REQUIRED WORK: Write out every line below that contains "r²SCAN".

(Collected data entries)
- - - - -
First-principles data

Crystal, Symmetry, Functional, Formation energy [eV per atom]
Ag2GeTe3, Cc, r²SCAN, -0.09
LaInSe2, Amm2, r²SCAN+rVV10, -1.61
monoclinic Pt₅AsSe₃, "P2₁, #4", r²SCAN, -0.38
monoclinic TaLuCa₂N₄, "P2/c, #13", HSE06, -1.43
Pr4OsTl, F-43m, r²SCAN, -0.26
MgTa2B6, R-3m, r²SCAN, -0.67
cubic Ni₃MgO₄, "Pm-3m, #221", HSEsol, -1.85
tetragonal ordered Ga₀.₅Al₀.₅Sb, "I-42d, #122", r²SCAN+rVV10, -0.22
- - - - -
RESPONSE:
Ag2GeTe3, Cc, r²SCAN, -0.09
LaInSe2, Amm2, r²SCAN+rVV10, -1.61
monoclinic Pt₅AsSe₃, "P2₁, #4", r²SCAN, -0.38
Pr4OsTl, F-43m, r²SCAN, -0.26
MgTa2B6, R-3m, r²SCAN, -0.67
tetragonal ordered Ga₀.₅Al₀.₅Sb, "I-42d, #122", r²SCAN+rVV10, -0.22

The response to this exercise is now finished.